Task objective —
Find the line with "isolated neutral Y–Sb" in the entries below. Repeat it, every following line, and the line with "fragmentation of adsorbed", exactly and with nothing added.

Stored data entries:
****************

gas-phase dissociative electron attachment e⁻ + ZrCpH2 → ZrCpH + H⁻ by PBE0-D3(BJ)//ωB97X-D3(BJ) (remark: not checked against measurements) => thermochemical reaction threshold ΔE(0 K) 2.25 eV
YNi4Si (Cmmm, #65), orientation-averaged, single crystal, fully diffuse surfaces, a < b by RPBE + a Boltzmann size-effect model (remark: not checked against measurements; its bulk resistivity comes from a calculation that missed its lab check) => ρ(295 K) of a square wire, w = h = 5 nm 41.1 micro-ohm cm, ρ(295 K) of a square wire, w = h = 10 nm 28.8 micro-ohm cm, ρ(295 K) of a square wire, w = h = 20 nm 22.6 micro-ohm cm, ρ(295 K) of a square wire, w = h = 50 nm 19.1 micro-ohm cm
amorphous AlF3, reaction Al(CH3)* + 2 F* → Al vacancy + AlF2(CH3)(g) at a top Al atom (originally bonded to 5 F), 1.39 nm² cell by ωB97M-V//r²SCAN+rVV10 (remark: not checked against measurements; one site of one small amorphous model) => ΔE_des of the etch product 4.03 eV
surface-bound cyclohexa-1,3-diene on the (111) facet of Cu, chd: 1,3-cyclohexadiene by r²SCAN+rVV10//rev-vdW-DF2 (remark: the same calculation in rev-vdW-DF2 missed its lab check) => adsorption energy (negative values indicate binding) -1.00 eV, formation energy referenced to gas-phase CH4 and H2 6.40 eV
cleavage of the Si–O bond by NH3 in water for the Si(OSiH3)F2-OSiH3 cluster model of SiO2, 3 additional explicit water molecules, 1 M etchant, associative mechanism by ωB97M-V/C-PCM//B3LYP-D4 (remark: this method missed its lab check; the change with temperature is unreliable) => log10 of the pseudo-first-order Eyring rate constant per bond in s⁻¹ at 80 °C and 1 mol/L etchant 1.9
formation of Rh(N(CH3)2)(CO)2 and SiH3CH2CHCH2 from Rh(CH2CHCH2)(CO)2 and SiH3N(CH3)2 by gas-phase ligand exchange by ωB97M-V//ωB97X-D3(BJ) (remark: not checked against measurements; the saddle lies below the separated products) => enthalpy barrier at 298 K with respect to the free reactants on the singlet potential energy surface 122.6 kJ/mol
Al2O3/Si(001), Al atom (bonded to 5 O at 1.80 to 1.96 Å; 3.9 Å into the amorphous Al2O3 from the interface) in a stack by HSE06 ΔSCF (remark: atoms' shifts narrowly missed their lab check; one small model of the interface; the frozen core made Al's shifts 12% off in test molecules) => Al 2p core-level shift with respect to the mean binding energy in the a-Al2O3 interior -0.21 eV
amorphous mixed oxide of indium, gallium and zinc in the atomic proportions 1:1:4, In atom (bonded to 6 O; to 5 O without the defect; 3.14 Å from the defect) at an O vacancy (charge +2; the missing O was bonded to 2 Ga and 1 Zn; nearest metals Zn at 2.6 Å, Ga at 3.0 Å, Zn at 3.1 Å, Ga at 3.1 Å and In at 3.1 Å) by DFT (r2SCAN) (remark: such values missed their lab check, which had only other elements; a learned potential made the glass; includes a lasting rearrangement of the glass) => QCC C_Q for In-115 261 MHz, η (EFG) 0.31
NH2/NH-terminated amorphous Si3N4 (4.3 NH2/nm², 4.3 NH/nm²), reaction [C11H19O2]* + HfCp(NMe2)3 → NMe2* + [C11H19O2]Hf(C5H5)(NMe2)2 (HfCp(NMe2)3 = (cyclopentadienyl)tris(dimethylamido)hafnium) at a full inhibitor layer of 2,2,6,6-tetramethyl-3,5-heptanedione (enol) (bound by Hthd + NH2* → C11H19O2* + NH3; 1.7 per nm²), 10 Pa gas pressure, 1.16 nm² cell by transition-state theory on rev-vdW-DF2//r²SCAN+rVV10 (remark: not checked against measurements; from a constrained structure, not a true saddle; its edge-sharing tetrahedra may be unusually reactive; one patch of a glass that a learned potential made; the slab has a lower form; with estimated vibrations) => log10 of the rate constant from the adsorbed state in s⁻¹ at 250 °C -63.0
the reaction RuO(OH)* + H* → RuO* + H2O* on Al-terminated RuAl(100) by harmonic transition-state theory on optB88-vdW//rev-vdW-DF2 (remark: the same calculation in rev-vdW-DF2 missed its lab check on barriers; a lower path, on which other bonds change too, may exist; only an estimate, as no saddle converged) => base-10 logarithm of the per-site forward rate constant in s⁻¹ at 200 °C and unit coverages 0.4, base-10 logarithm of the per-site forward rate constant in s⁻¹ at 300 °C and unit coverages 2.7, base-10 logarithm of the per-site forward rate constant in s⁻¹ at 400 °C and unit coverages 4.2
single Ir adatom at a close-packed step on Ir(100) by transition-state theory on PBEsol with r²SCAN+rVV10's prefactor (remark: the same calculation in r2SCAN+rVV10 missed its lab check on barriers) => rate constant k(25 °C) per path for descent of the step by hopping 2.4e-14 s⁻¹, rate constant k(100 °C) per path for descent of the step by hopping 4e-09 s⁻¹, rate constant k(250 °C) per path for descent of the step by hopping 0.0035 s⁻¹, rate constant k(400 °C) per path for descent of the step by hopping 7.0 s⁻¹
NO adsorbed on H-terminated Si(111), with one H on each top Si atom, coverage 0.87 per nm², reacted: its N on 2 Si, inserted into a surface bond, and in the surface 1 Si-Si bond opened by HSE06-D3//r²SCAN+rVV10 (remark: not checked against measurements; other products may be lower) => reactive adsorption energy from the gas (negative if exothermic) -0.28 eV
wurtzite GaN(0001) capacitor with short-circuited Mo(110) electrodes, 8 cation planes thick, bcc Mo strained to fit the film, abrupt single-domain model, planes counted from the interface that the polarization points away from by r²SCAN+rVV10 (remark: not checked against measurements) => local density of states at the Fermi energy in cation plane 7 0.012 per eV per cation, local density of states at the Fermi energy in cation plane 8 0.048 per eV per cation
pseudomorphic Pd/Ta(110), 2-layer film by r²SCAN+rVV10 => Φ 5.39 eV, shortest interfacial bond length to substrate Ta 2.65 Å, Bader partial charge per atom in the first layer -0.41 e, absolute Hirshfeld spin moment per atom of the top layer 0.00 Bohr magnetons, first moment of the top layer's d-projected DOS relative to E_F -1.42 eV
isolated neutral Mn–Cu diatomic system, lowest-lying state found, unrestricted orbitals by scalar-relativistic r²SCAN => N_α − N_β at R = 0.7 Å 2, N_α − N_β at R = 0.8 Å 2, N_α − N_β at R = 0.9 Å 2, N_α − N_β at R = 1 Å 2, N_α − N_β at R = 1.1 Å 2, N_α − N_β at R = 1.2 Å 4
amorphous TiO2 with 4.1 OH/nm², reaction O-H* + MoCl5 → O-MoCl4* + HCl at a full inhibitor layer of ethanol (bound by EtOH + OH* → C2H5O* + H2O; 4.1 per nm²), less one molecule per cell,, 10 Pa gas pressure, 1.46 nm² cell by transition-state theory on r²SCAN+rVV10 (remark: not checked against measurements; from a constrained structure, not a true saddle; one patch of a glass that a learned potential made; other bonds change too; the products lie above the transition state; with estimated vibrations) => log10 of the net turnover frequency in s⁻¹ at 250 °C, neglecting competing reactions 1.7, log10 of the net turnover frequency in s⁻¹ at 400 °C, neglecting competing reactions 1.1, log10 of the net turnover frequency in s⁻¹ at 550 °C, neglecting competing reactions 0.6
isolated neutral Y–Sb diatomic system, lowest state found, impact parameter b = 0, vs. E_cm by scalar-relativistic MP2 (remark: not checked against measurements; less sure, as one determinant describes the pair poorly) => minimum interatomic separation R_min in a collision at 30 eV 1.545 Å
fragmentation of adsorbed CHOH into CH and OH adspecies on Si-terminated CoSi2(111) by optB88-vdW//rev-vdW-DF2 (remark: the same calculation in rev-vdW-DF2 missed its lab check) => reaction barrier measured from the adsorbed reactant 0.43 eV
amorphous In-Ga oxide (In:Ga = 1:5), Ga atom (neighbours O at 1.82, 1.85, 1.86 and 1.89 Å; nearest metal Ga at 3.09 Å; 4.36 Å from the defect) at an O vacancy (charge +1; the missing O was bonded to 3 Ga; nearest metals Ga at 1.8 Å, Ga at 2.2 Å, Ga at 2.2 Å, Ga at 2.7 Å and Ga at 3.4 Å) by HSE06 on r²SCAN geometries (remark: not checked against measurements; a learned potential made the glass; this method's Ga and In couplings were 30 to 70% too small in two measured radicals; the isotropic part lacks core polarization; this form is never the stable one in HSE06) => isotropic hyperfine coupling a_iso of gallium-69 92.0 MHz, smallest-magnitude principal value of the ⁶⁹Ga hyperfine tensor 88.0 MHz, intermediate-magnitude principal value of the ⁶⁹Ga hyperfine tensor 89.0 MHz, largest-magnitude principal value of the ⁶⁹Ga hyperfine tensor 98.0 MHz
dangling bond on a Ga atom back-bonded to two As and one O, near the interface between Al2O3 and GaAs(001) terminated by Ga, 0.5 Å into the GaAs from interface 2, the lower cation-terminated (001) face of GaAs against Al2O3, total charge 0, reaction: Ga• + H2 → Ga-H + H by r²SCAN + transition-state theory with a kT/h prefactor (remark: one path at one site in one model; the released atom ends up bonded, not free; not checked against measurements) => log10 k_f (k_f in s⁻¹, ZPE-corrected) at 125 °C 7.0, log10 k_f (k_f in s⁻¹, ZPE-corrected) at 400 °C 9.7, log10 of the backward rate constant in s⁻¹, including ZPE correction, at 125 °C 7.8, log10 of the backward rate constant in s⁻¹, including ZPE correction, at 400 °C 10.1
the reaction Co(acac)2* + H* → Co(acac)* + Hacac* on Co(0001), Hacac: acetylacetone (enol), acac: acetylacetonate by harmonic transition-state theory on r²SCAN+rVV10//rev-vdW-DF2 (remark: the same calculation in rev-vdW-DF2 missed its lab check on barriers; its magnetic state may differ from rev-vdW-DF2's; only an estimate, as no saddle converged) => base-10 logarithm of the per-site forward rate constant in s⁻¹ at 200 °C and unit coverages -2.3, base-10 logarithm of the per-site forward rate constant in s⁻¹ at 300 °C and unit coverages 0.8, base-10 logarithm of the per-site forward rate constant in s⁻¹ at 400 °C and unit coverages 2.9, log10 k_b (s⁻¹ per site, unit coverages) at 300 °C 8.4
reaction Mo((CH3)3CN)2(N(CH3)2)2(NH2)* → Mo((CH3)3CN)2(N(CH3)2)2(NH)* + H* on Mo/N-terminated β-Mo2N(001) by rev-vdW-DF2 (remark: this method puts whole depositions too far uphill) => reaction energy with each species adsorbed separately -0.01 eV
bare W(110), reaction [CH2O]* + Hf(NEtMe)4 → NEtMe* + [CH2O]Hf(NEtMe)3* (Hf(NEtMe)4 = tetrakis(ethylmethylamido)hafnium) at a full inhibitor layer of trimethoxy(propyl)silane (bound by Si(nPr)(OMe)3 → SiC5H13O2* + CH2O* + ½ H2; 2.0 per nm²), 1.48 nm² cell by optB88-vdW//r²SCAN+rVV10 (remark: not checked against measurements; other bonds change too) => E_TS relative to the separated reactants 1.18 eV, reaction barrier from the adsorbed state 2.44 eV, energy of the adsorbed products relative to the separated reactants 0.09 eV
gas-phase ligand exchange ZnCl2 + SiH3N(CH3)2 → Zn(N(CH3)2)Cl + SiH3Cl by PW6B95-D3(BJ)//ωB97X-D3(BJ) (remark: not checked against measurements) => ΔH of reaction at 298 K 74.1 kJ/mol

****************

Task response —
isolated neutral Y–Sb diatomic system, lowest state found, impact parameter b = 0, vs. E_cm by scalar-relativistic MP2 (remark: not checked against measurements; less sure, as one determinant describes the pair poorly) => minimum interatomic separation R_min in a collision at 30 eV 1.545 Å
fragmentation of adsorbed CHOH into CH and OH adspecies on Si-terminated CoSi2(111) by optB88-vdW//rev-vdW-DF2 (remark: the same calculation in rev-vdW-DF2 missed its lab check) => reaction barrier measured from the adsorbed reactant 0.43 eV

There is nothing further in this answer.